# [Task to complete]
What is needed is an exact copy of every record.

# [Excerpted records]
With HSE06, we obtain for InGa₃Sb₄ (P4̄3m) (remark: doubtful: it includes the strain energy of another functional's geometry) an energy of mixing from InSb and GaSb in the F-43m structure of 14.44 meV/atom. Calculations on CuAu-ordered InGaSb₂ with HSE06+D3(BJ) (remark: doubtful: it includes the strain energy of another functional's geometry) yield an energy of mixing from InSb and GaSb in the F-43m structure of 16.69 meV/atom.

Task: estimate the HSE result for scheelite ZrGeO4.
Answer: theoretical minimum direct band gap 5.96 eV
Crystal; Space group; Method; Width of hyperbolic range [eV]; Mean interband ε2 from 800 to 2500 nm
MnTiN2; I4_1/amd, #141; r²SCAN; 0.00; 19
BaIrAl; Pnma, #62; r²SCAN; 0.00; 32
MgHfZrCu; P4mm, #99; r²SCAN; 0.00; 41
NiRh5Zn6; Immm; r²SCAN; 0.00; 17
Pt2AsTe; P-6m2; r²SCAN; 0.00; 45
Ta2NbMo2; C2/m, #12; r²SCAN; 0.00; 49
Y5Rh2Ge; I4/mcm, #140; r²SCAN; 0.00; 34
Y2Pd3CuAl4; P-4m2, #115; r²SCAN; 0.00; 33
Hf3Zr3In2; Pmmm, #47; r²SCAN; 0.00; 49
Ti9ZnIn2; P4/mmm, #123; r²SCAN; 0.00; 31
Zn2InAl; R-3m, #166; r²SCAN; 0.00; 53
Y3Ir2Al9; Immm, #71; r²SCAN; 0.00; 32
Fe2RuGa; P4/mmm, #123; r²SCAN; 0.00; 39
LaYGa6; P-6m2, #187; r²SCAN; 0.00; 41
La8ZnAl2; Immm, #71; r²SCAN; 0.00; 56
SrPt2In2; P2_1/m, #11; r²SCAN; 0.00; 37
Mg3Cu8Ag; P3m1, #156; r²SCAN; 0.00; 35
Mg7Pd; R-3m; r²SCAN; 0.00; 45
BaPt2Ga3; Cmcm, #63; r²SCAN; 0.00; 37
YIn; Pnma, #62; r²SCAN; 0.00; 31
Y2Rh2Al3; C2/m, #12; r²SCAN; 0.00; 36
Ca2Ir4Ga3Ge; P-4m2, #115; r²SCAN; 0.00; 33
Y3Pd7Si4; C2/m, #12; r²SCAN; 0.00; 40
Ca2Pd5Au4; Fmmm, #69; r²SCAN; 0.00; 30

# [Response for this exercise]
With HSE06, we obtain for InGa₃Sb₄ (P4̄3m) (remark: doubtful: it includes the strain energy of another functional's geometry) an energy of mixing from InSb and GaSb in the F-43m structure of 14.44 meV/atom. Calculations on CuAu-ordered InGaSb₂ with HSE06+D3(BJ) (remark: doubtful: it includes the strain energy of another functional's geometry) yield an energy of mixing from InSb and GaSb in the F-43m structure of 16.69 meV/atom.

Task: estimate the HSE result for scheelite ZrGeO4.
Answer: theoretical minimum direct band gap 5.96 eV
Crystal; Space group; Method; Width of hyperbolic range [eV]; Mean interband ε2 from 800 to 2500 nm
MnTiN2; I4_1/amd, #141; r²SCAN; 0.00; 19
BaIrAl; Pnma, #62; r²SCAN; 0.00; 32
MgHfZrCu; P4mm, #99; r²SCAN; 0.00; 41
NiRh5Zn6; Immm; r²SCAN; 0.00; 17
Pt2AsTe; P-6m2; r²SCAN; 0.00; 45
Ta2NbMo2; C2/m, #12; r²SCAN; 0.00; 49
Y5Rh2Ge; I4/mcm, #140; r²SCAN; 0.00; 34
Y2Pd3CuAl4; P-4m2, #115; r²SCAN; 0.00; 33
Hf3Zr3In2; Pmmm, #47; r²SCAN; 0.00; 49
Ti9ZnIn2; P4/mmm, #123; r²SCAN; 0.00; 31
Zn2InAl; R-3m, #166; r²SCAN; 0.00; 53
Y3Ir2Al9; Immm, #71; r²SCAN; 0.00; 32
Fe2RuGa; P4/mmm, #123; r²SCAN; 0.00; 39
LaYGa6; P-6m2, #187; r²SCAN; 0.00; 41
La8ZnAl2; Immm, #71; r²SCAN; 0.00; 56
SrPt2In2; P2_1/m, #11; r²SCAN; 0.00; 37
Mg3Cu8Ag; P3m1, #156; r²SCAN; 0.00; 35
Mg7Pd; R-3m; r²SCAN; 0.00; 45
BaPt2Ga3; Cmcm, #63; r²SCAN; 0.00; 37
YIn; Pnma, #62; r²SCAN; 0.00; 31
Y2Rh2Al3; C2/m, #12; r²SCAN; 0.00; 36
Ca2Ir4Ga3Ge; P-4m2, #115; r²SCAN; 0.00; 33
Y3Pd7Si4; C2/m, #12; r²SCAN; 0.00; 40
Ca2Pd5Au4; Fmmm, #69; r²SCAN; 0.00; 30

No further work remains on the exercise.